## [Instructions for the task]
From the entries below, count the lines with "monoclinic". Write only the count.

─── Stored data

melt-quenched amorphous La₂O₃–TiO₂–Al₂O₃ (33.1 mol% La₂O₃, 56.1 mol% TiO₂, 10.8 mol% Al₂O₃) was studied in ML-r2SCAN+rVV10 (remark: a learned potential made the glass), where its Young's modulus equals 96 GPa. Within ML-DFT-r2SCAN, a-Co₆₅Cr₁₈Si₁₇ (at.%) (remark: a learned potential made the glass; the modulus is about 15% above a fully relaxed glass's) is found to have a Young's modulus of 165 GPa. melt-quenched amorphous B₉₃H₇ (density 2.505 g/cm³) was studied in ML-r2SCAN+rVV10 (remark: a learned potential made the glass), where its Young's modulus equals 398 GPa. Within ML-r2SCAN+rVV10, amorphous Si90Sc10 oxide (remark: a learned potential made the glass) is found to have a Young's modulus of 66 GPa. a-Co₃₄Zr₃₄B₃₂ (at.%) was studied in ML-DFT-r2SCAN (remark: a learned potential made the glass; the modulus is about 15% above a fully relaxed glass's), where its Young's modulus equals 159 GPa. amorphous Si82Al13Sr5 oxynitride with 43% N was studied in ML-r2SCAN+rVV10 (remark: a learned potential made the glass), where its Young's modulus equals 142 GPa. Within ML-r2SCAN+rVV10, melt-quenched amorphous ZnO–MgO–GeO₂ (62 mol% ZnO, 35 mol% MgO, 3 mol% GeO₂) (remark: a learned potential made the glass) is found to have a Young's modulus of 98 GPa. Within ML-r2SCAN+rVV10, amorphous Al34La32Fe24Ge10 oxide (remark: a learned potential made the glass) is found to have a Young's modulus of 91 GPa. Within ML-r2SCAN+rVV10, melt-quenched amorphous As₁₆P₂₅Se₅₉ (at.%) (remark: a learned potential made the glass) is found to have a Young's modulus of 15.5 GPa. Within ML-r2SCAN+rVV10, melt-quenched amorphous B₂O₃–HfO₂–SiO₂ (42.9 mol% B₂O₃, 30 mol% HfO₂, 27.1 mol% SiO₂) (remark: a learned potential made the glass) is found to have a Young's modulus of 52.5 GPa. amorphous Zn59Ba41 oxide was studied in ML-r2SCAN+rVV10 (remark: a learned potential made the glass), where its Young's modulus equals 53 GPa. melt-quenched amorphous Ta₂O₅–BaO–TeO₂ (55 mol% Ta₂O₅, 32.6 mol% BaO, 12.4 mol% TeO₂) was studied in ML-r2SCAN+rVV10 (remark: a learned potential made the glass), where its Young's modulus equals 69 GPa. Within ML-DFT-r2SCAN, a-Co₆₇Nb₁₈P₁₅ (at.%) (remark: a learned potential made the glass; the modulus is about 15% above a fully relaxed glass's) is found to have a Young's modulus of 171 GPa. Within ML-r2SCAN+rVV10, amorphous Al45Ta28Co27 oxide (remark: a learned potential made the glass) is found to have a Young's modulus of 120 GPa. Within ML-DFT-r2SCAN, a-Ni₅₃W₂₉P₇C₁₁ (at.%) (remark: a learned potential made the glass; the modulus is about 15% above a fully relaxed glass's) is found to have a Young's modulus of 165 GPa. amorphous Si41Cu38P21 oxide was studied in ML-r2SCAN+rVV10 (remark: a learned potential made the glass), where its Young's modulus equals 58 GPa. melt-quenched amorphous C₆₇Si₃₃ (density 2.043 g/cm³) was studied in ML-r2SCAN+rVV10 (remark: a learned potential made the glass), where its Young's modulus equals 145 GPa. Within ML-r2SCAN+rVV10, melt-quenched amorphous In₂O₃–SnO₂–MgO (34.2 mol% In₂O₃, 53.7 mol% SnO₂, 12.1 mol% MgO) (remark: a learned potential made the glass) is found to have a Young's modulus of 118 GPa. Within ML-r2SCAN+rVV10, amorphous Ta40Hf33Se27 oxynitride with 6% N (remark: a learned potential made the glass) is found to have a Young's modulus of 89 GPa. Within ML-r2SCAN+rVV10, melt-quenched amorphous H₂₇N₂₆Si₄₇ (density 2.188 g/cm³) (remark: a learned potential made the glass) is found to have a Young's modulus of 95 GPa. melt-quenched amorphous MgO–Ta₂O₅–WO₃ (67.4 mol% MgO, 14.3 mol% Ta₂O₅, 18.3 mol% WO₃) was studied in ML-r2SCAN+rVV10 (remark: a learned potential made the glass), where its Young's modulus equals 97 GPa. melt-quenched amorphous SiO₂–Bi₂O₃ (77.3 mol% SiO₂, 22.7 mol% Bi₂O₃) was studied in ML-r2SCAN+rVV10 (remark: a learned potential made the glass), where its Young's modulus equals 55 GPa. melt-quenched amorphous Al₁₆Se₆₅S₁₉ (at.%) was studied in ML-r2SCAN+rVV10 (remark: a learned potential made the glass), where its Young's modulus equals 15.8 GPa. melt-quenched amorphous SiO₂–MgO–Al₂O₃ (51.9 mol% SiO₂, 42.3 mol% MgO, 5.8 mol% Al₂O₃) was studied in ML-r2SCAN+rVV10 (remark: a learned potential made the glass), where its Young's modulus equals 95 GPa.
Q: What does ML-r2SCAN+U give for Ca2NiTa2O8 [#15] (remark: without LO-TO splitting)?
A: The highest zone-center phonon frequency is 849 cm⁻¹.

Task: estimate the ML-r2SCAN result for Cs4AgPO4 [#14] (remark: without LO-TO splitting).
Answer: highest zone-center phonon frequency 1021 cm⁻¹

Q: What does ML-r2SCAN give for BaBi2Se2S2 [#227] (remark: without LO-TO splitting)?
A: The highest zone-center phonon frequency is 242 cm⁻¹.

Task: estimate the ML-r2SCAN+U result for Ba3NiNb2O9 [#164] (remark: without LO-TO splitting).
Answer: highest zone-center phonon frequency 800 cm⁻¹

Task: estimate the ML-r2SCAN+rVV10 result for Mg2SnSe4 [#82] (remark: without LO-TO splitting).
Answer: highest zone-center phonon frequency 295 cm⁻¹

Q: What does ML-r2SCAN give for K2Pd(SeO4)2 [#2] (remark: without LO-TO splitting)?
A: The highest zone-center phonon frequency is 928 cm⁻¹.

Q: What does ML-r2SCAN+U give for TiV5(PO4)6 [P1] (remark: without LO-TO splitting)?
A: The highest zone-center phonon frequency is 1190 cm⁻¹.

Task: estimate the ML-r2SCAN+rVV10 result for C22H28Cl6O2Sn2 [#2] (remark: without LO-TO splitting).
Answer: highest zone-center phonon frequency 3264 cm⁻¹

Q: What does ML-r2SCAN give for SrAg2SnF8 [#10] (remark: without LO-TO splitting)?
A: The highest zone-center phonon frequency is 541 cm⁻¹.

Task: estimate the ML-r2SCAN+U result for Sr4FePdO8 [#65] (remark: without LO-TO splitting).
Answer: highest zone-center phonon frequency 669 cm⁻¹

Q: What does ML-r2SCAN+rVV10 give for K2Na3SiP3 [Pnma] (remark: without LO-TO splitting)?
A: The highest zone-center phonon frequency is 487 cm⁻¹.

Q: What does ML-r2SCAN give for Mn2Zn3As10 [#9] (remark: without LO-TO splitting)?
A: The highest zone-center phonon frequency is 279 cm⁻¹.

Task: estimate the ML-r2SCAN result for Ra2Cu(BO3)2 [#102] (remark: without LO-TO splitting).
Answer: highest zone-center phonon frequency 1309 cm⁻¹

Task: estimate the ML-r2SCAN result for Ba2BiO6 [P63mc] (remark: without LO-TO splitting).
Answer: highest zone-center phonon frequency 746 cm⁻¹

Task: estimate the ML-PBE0 result for ZrTi7V16O56 [#148] (remark: without LO-TO splitting).
Answer: highest zone-center phonon frequency 1103 cm⁻¹

Q: What does ML-r2SCAN+rVV10 give for Ca6Ag2SnTe3 [C2/m] (remark: without LO-TO splitting)?
A: The highest zone-center phonon frequency is 204 cm⁻¹.

Q: What does ML-r2SCAN+U+rVV10 give for BeV2CoF15 [P21/c] (remark: without LO-TO splitting)?
A: The highest zone-center phonon frequency is 952 cm⁻¹.

Task: estimate the ML-r2SCAN result for Li2BeF4 [#87] (remark: without LO-TO splitting).
Answer: highest zone-center phonon frequency 875 cm⁻¹

Q: What does ML-r2SCAN give for Mg4ZnS5 [#4] (remark: without LO-TO splitting)?
A: The highest zone-center phonon frequency is 369 cm⁻¹.

Q: What does ML-r2SCAN give for Sc3MgCd4 [#229] (remark: without LO-TO splitting)?
A: The highest zone-center phonon frequency is 226 cm⁻¹.

Task: estimate the ML-r2SCAN result for Na3Ta2SbO9 [#164] (remark: without LO-TO splitting).
Answer: highest zone-center phonon frequency 941 cm⁻¹

Q: What does ML-r2SCAN give for V(SeO3)F [#4] (remark: without LO-TO splitting)?
A: The highest zone-center phonon frequency is 898 cm⁻¹.

Task: estimate the ML-r2SCAN result for Cr3CuSiS7 [P63] (remark: without LO-TO splitting).
Answer: highest zone-center phonon frequency 529 cm⁻¹

Q: What does ML-r2SCAN give for Sr7Ru4Se19 [C2/m] (remark: without LO-TO splitting)?
A: The highest zone-center phonon frequency is 291 cm⁻¹.

Task: estimate the ML-r2SCAN+rVV10 result for Ba3TeS2 [#164] (remark: without LO-TO splitting).
Answer: highest zone-center phonon frequency 215 cm⁻¹

Task: estimate the ML-PBE0 result for Mg8Cr15GaO32 [#166] (remark: without LO-TO splitting).
Answer: highest zone-center phonon frequency 706 cm⁻¹

Task: estimate the ML-HSEsol result for Tc2GaInGeSi [#99] (remark: without LO-TO splitting).
Answer: highest zone-center phonon frequency 388 cm⁻¹

Task: estimate the ML-r2SCAN+rVV10 result for AgCu2PS4 [#31] (remark: without LO-TO splitting).
Answer: highest zone-center phonon frequency 512 cm⁻¹

Q: What does ML-r2SCAN give for Rb2PbU3O12 [R-3m] (remark: without LO-TO splitting)?
A: The highest zone-center phonon frequency is 812 cm⁻¹.

Q: What does ML-r2SCAN give for SrTiO3 [#15] (remark: without LO-TO splitting)?
A: The highest zone-center phonon frequency is 879 cm⁻¹.

Task: estimate the ML-r2SCAN result for PdF2 [Pa-3] (remark: without LO-TO splitting).
Answer: highest zone-center phonon frequency 407 cm⁻¹

Q: What does ML-r2SCAN give for Zn2TaN3 [Imm2] (remark: without LO-TO splitting)?
A: The highest zone-center phonon frequency is 820 cm⁻¹.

## AgSc4AlTe8 in P-42m, tetragonal
ML-r2SCAN+rVV10 shifted to the HSE06 gap results
coefficient of direct absorption for 589 nm light: 7 per μm

## Ba2EuF7 in P2_1/c, monoclinic
ML-r2SCAN+rVV10 shifted to the HSE06 gap results
coefficient of direct absorption for 589 nm light: 0 per μm

## InTeSe2 in P1
ML-r2SCAN+rVV10 shifted to the HSE06 gap results
coefficient of direct absorption for 589 nm light: 12 per μm

## CsSbS2 in P2_1/c, monoclinic
ML-r2SCAN+rVV10 shifted to the HSE06 gap results
coefficient of direct absorption for 589 nm light: 0 per μm

## Sb8H12Na2N2O13 in P2_1/m, monoclinic
ML-r2SCAN+rVV10 shifted to the HSE06 gap results
coefficient of direct absorption for 589 nm light: 0 per μm

## Mg3MnTe4 in P-43m, cubic
ML-r2SCAN shifted to the HSE06 gap results
coefficient of direct absorption for 589 nm light: 0 per μm

## CsBaAsO4 in Pna2_1, orthorhombic
ML-r2SCAN shifted to the HSE06 gap results
coefficient of direct absorption for 589 nm light: 0 per μm

## Ca(BF4)2 (calcium tetrafluoroborate) in C2/m, monoclinic
ML-r2SCAN+rVV10 shifted to the HSE06 gap results
coefficient of direct absorption for 589 nm light: 0 per μm

## CsK2RbTl2Cl6 in P21/m
ML-r2SCAN+rVV10 shifted to the HSE06 gap results
coefficient of direct absorption for 589 nm light: 0 per μm

## Ba2PaNbO6 in C2/m
ML-r2SCAN shifted to the HSE06 gap results
coefficient of direct absorption for 589 nm light: 11 per μm

## LuCd2TaO6 in R3
ML-r2SCAN shifted to the HSE06 gap results
coefficient of direct absorption for 589 nm light: 0 per μm

## Rb9Te2SI3 in P-1
ML-r2SCAN+rVV10 shifted to the HSE06 gap results
coefficient of direct absorption for 589 nm light: 0 per μm

## Li3ScF6 in C2/c, monoclinic
ML-r2SCAN shifted to the HSE06 gap results
coefficient of direct absorption for 589 nm light: 0 per μm

## Sr3ZrInF12 in P1, triclinic
ML-r2SCAN shifted to the HSE06 gap results
coefficient of direct absorption for 589 nm light: 0 per μm

## InO(OH) (indium oxyhydroxide) in Pmn2_1, orthorhombic
ML-r2SCAN shifted to the HSE06 gap results
coefficient of direct absorption for 589 nm light: 0 per μm

## CsNpNbO6 in Imma, orthorhombic
ML-r2SCAN shifted to the HSE06 gap results
coefficient of direct absorption for 589 nm light: 0 per μm

## SrIn4S7 in P-3m1
ML-r2SCAN+rVV10 shifted to the HSE06 gap results
coefficient of direct absorption for 589 nm light: 1 per μm

## C10H8BrN3O4 in P2_1, monoclinic
ML-r2SCAN+rVV10 shifted to the HSE06 gap results
coefficient of direct absorption for 589 nm light: 0 per μm

## ZnMn3F8 in C222, orthorhombic
ML-r2SCAN+U shifted to the HSE06 gap results
coefficient of direct absorption for 589 nm light: 0 per μm

## Si6H10PtSeO6 in I-42d
ML-r2SCAN+rVV10 shifted to the HSE06 gap results
coefficient of direct absorption for 589 nm light: 0 per μm

## Sr2Y2Al3MoO16 in Aea2, orthorhombic
ML-r2SCAN+U shifted to the HSE06 gap results
coefficient of direct absorption for 589 nm light: 0 per μm

## Yb(PO3)3 in P2_1/c, monoclinic
ML-r2SCAN+rVV10 shifted to the HSE06 gap results
coefficient of direct absorption for 589 nm light: 0 per μm

## Ba14MgTe8P10 in P3m1
ML-r2SCAN+rVV10 shifted to the HSE06 gap results
coefficient of direct absorption for 589 nm light: 4 per μm

## CaAg2HfF8 in Pmmm, orthorhombic
ML-r2SCAN shifted to the HSE06 gap results
coefficient of direct absorption for 589 nm light: 0 per μm

## Be2NiPoI2Br8 in P3m1, trigonal
ML-r2SCAN+U+rVV10 shifted to the HSE06 gap results
coefficient of direct absorption for 589 nm light: 0 per μm

## K5OIBr2 in Immm, orthorhombic
ML-r2SCAN+rVV10 shifted to the HSE06 gap results
coefficient of direct absorption for 589 nm light: 0 per μm

## C19H16FeOS in P1
ML-r2SCAN+rVV10 shifted to the HSE06 gap results
coefficient of direct absorption for 589 nm light: 0 per μm

## C20H18F4N2NiO6 in P-1, triclinic
ML-r2SCAN+rVV10 shifted to the HSE06 gap results
coefficient of direct absorption for 589 nm light: 0 per μm

## Na5SnP3 in P2_1/c, monoclinic
ML-r2SCAN shifted to the HSE06 gap results
coefficient of direct absorption for 589 nm light: 4 per μm

## TcBr3 (technetium tribromide) in C2/m, monoclinic
ML-r2SCAN+rVV10 shifted to the HSE06 gap results
coefficient of direct absorption for 589 nm light: 12 per μm

## Rb2USb2Te6 in C2/m, monoclinic
ML-r2SCAN+rVV10 shifted to the HSE06 gap results
coefficient of direct absorption for 589 nm light: 8 per μm

## KPO3 (potassium metaphosphate) in Pnma, orthorhombic
ML-r2SCAN shifted to the HSE06 gap results
coefficient of direct absorption for 589 nm light: 0 per μm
Estimates from a network trained on simulations (not calculations).

[ML-r2SCAN+D3] melt-quenched amorphous Ga14Ge38Sb6Te42 (at.%) (remark: a learned potential made the glass): energy of formation per atom = -0.03 eV atom⁻¹
[ML-DFT-r2SCAN] melt-quenched amorphous Si0.78Sc0.22O1.19N0.46 (remark: a learned potential made the glass): energy of formation per atom = -2.47 eV atom⁻¹
[ML-r2SCAN+D3] amorphous S22Sb7Se71 (remark: a learned potential made the glass): energy of formation per atom = 0.06 eV atom⁻¹
[ML-r2SCAN+D3] melt-quenched amorphous Si18As18Sb33Se31 (at.%) (remark: a learned potential made the glass): energy of formation per atom = -0.07 eV atom⁻¹
[ML-r2SCAN+D3] amorphous Ge17S76Te7 (remark: a learned potential made the glass): energy of formation per atom = -0.09 eV atom⁻¹
[ML-DFT-r2SCAN] amorphous AlSiYOx (Al:Si:Y = 40:40:20) (remark: a learned potential made the glass): energy of formation per atom = -3.18 eV atom⁻¹
[ML-DFT-r2SCAN] melt-quenched amorphous (SiO2)0.561(Al2O3)0.245(Sc2O3)0.194 (remark: a learned potential made the glass): energy of formation per atom = -3.18 eV atom⁻¹
[ML-DFT-r2SCAN] melt-quenched amorphous Si0.56Al0.39Sc0.05O1.62N0.1 (remark: a learned potential made the glass): energy of formation per atom = -2.88 eV atom⁻¹
[ML-r2SCAN+D3] amorphous Ge27Si16Sb11Te34S12 (remark: a learned potential made the glass): energy of formation per atom = 0.00 eV atom⁻¹
[ML-DFT-r2SCAN] amorphous Si82La15Y3 oxide (remark: a learned potential made the glass): energy of formation per atom = -3.06 eV atom⁻¹
[ML-r2SCAN+D3] amorphous As26Ge17Ga11S37Te9 (remark: a learned potential made the glass): energy of formation per atom = -0.20 eV atom⁻¹
[ML-DFT-r2SCAN] amorphous Sb90Al10 oxide (remark: a learned potential made the glass): energy of formation per atom = -1.88 eV atom⁻¹
[ML-r2SCAN+D3] melt-quenched amorphous Ge25Sb4S71 (at.%) (remark: a learned potential made the glass): energy of formation per atom = -0.21 eV atom⁻¹
[ML-DFT-r2SCAN] amorphous Te oxynitride with 24% N (remark: a learned potential made the glass): energy of formation per atom = -1.17 eV atom⁻¹
[ML-r2SCAN+D3] melt-quenched amorphous Ga8Si20Te49S23 (at.%) (remark: a learned potential made the glass): energy of formation per atom = -0.23 eV atom⁻¹
[ML-DFT-r2SCAN] melt-quenched amorphous Mg0.51Si0.44Ti0.05O1.3N0.13 (remark: a learned potential made the glass): energy of formation per atom = -2.76 eV atom⁻¹
[ML-r2SCAN+D3] amorphous Si26As14Se60 (remark: a learned potential made the glass): energy of formation per atom = -0.29 eV atom⁻¹
[ML-r2SCAN+D3] melt-quenched amorphous Ge32Si15As27Te26 (at.%) (remark: a learned potential made the glass): energy of formation per atom = 0.07 eV atom⁻¹
[ML-DFT-r2SCAN] melt-quenched amorphous (Al2O3)0.562(SiO2)0.281(TiO2)0.156 (remark: a learned potential made the glass): energy of formation per atom = -3.09 eV atom⁻¹
[ML-r2SCAN+D3] melt-quenched amorphous Sb20Te36Se42S2 (at.%) (remark: a learned potential made the glass): energy of formation per atom = -0.02 eV atom⁻¹
[ML-DFT-r2SCAN] melt-quenched amorphous Si0.58Al0.32Y0.1O1.28N0.34 (remark: a learned potential made the glass): energy of formation per atom = -2.61 eV atom⁻¹
[ML-r2SCAN+D3] melt-quenched amorphous As12Sb88 (at.%) (remark: a learned potential made the glass): energy of formation per atom = -0.02 eV atom⁻¹
[ML-r2SCAN+D3] melt-quenched amorphous Ga14As45Se41 (at.%) (remark: a learned potential made the glass): energy of formation per atom = -0.15 eV atom⁻¹
[ML-DFT-r2SCAN] melt-quenched amorphous Ti0.49Si0.34La0.17O1.37N0.36 (remark: a learned potential made the glass): energy of formation per atom = -2.69 eV atom⁻¹
[ML-DFT-r2SCAN] melt-quenched amorphous Si0.51Al0.42Sr0.07O1.57N0.1 (remark: a learned potential made the glass): energy of formation per atom = -2.90 eV atom⁻¹
[ML-DFT-r2SCAN] melt-quenched amorphous (SiO2)0.511(La2O3)0.136(SrO)0.216(TiO2)0.136 (remark: a learned potential made the glass): energy of formation per atom = -3.27 eV atom⁻¹
[ML-DFT-r2SCAN] amorphous Si86Al14 oxynitride with 29% N (remark: a learned potential made the glass): energy of formation per atom = -2.30 eV atom⁻¹
[ML-DFT-r2SCAN] amorphous Si91Mg9 oxynitride with 9% N (remark: a learned potential made the glass): energy of formation per atom = -2.71 eV atom⁻¹
[ML-DFT-r2SCAN] amorphous Sb89Mg11 oxynitride with 37% N (remark: a learned potential made the glass): energy of formation per atom = -1.18 eV atom⁻¹
[ML-r2SCAN+D3] melt-quenched amorphous Ge20Te49S31 (at.%) (remark: a learned potential made the glass): energy of formation per atom = -0.05 eV atom⁻¹
[ML-DFT-r2SCAN] amorphous Zr44As31La25 oxide (remark: a learned potential made the glass): energy of formation per atom = -3.03 eV atom⁻¹
[ML-DFT-r2SCAN] melt-quenched amorphous Ta0.57Si0.36Y0.07O1.12N0.75 (remark: a learned potential made the glass): energy of formation per atom = -2.14 eV atom⁻¹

──────

## [Answer space]
10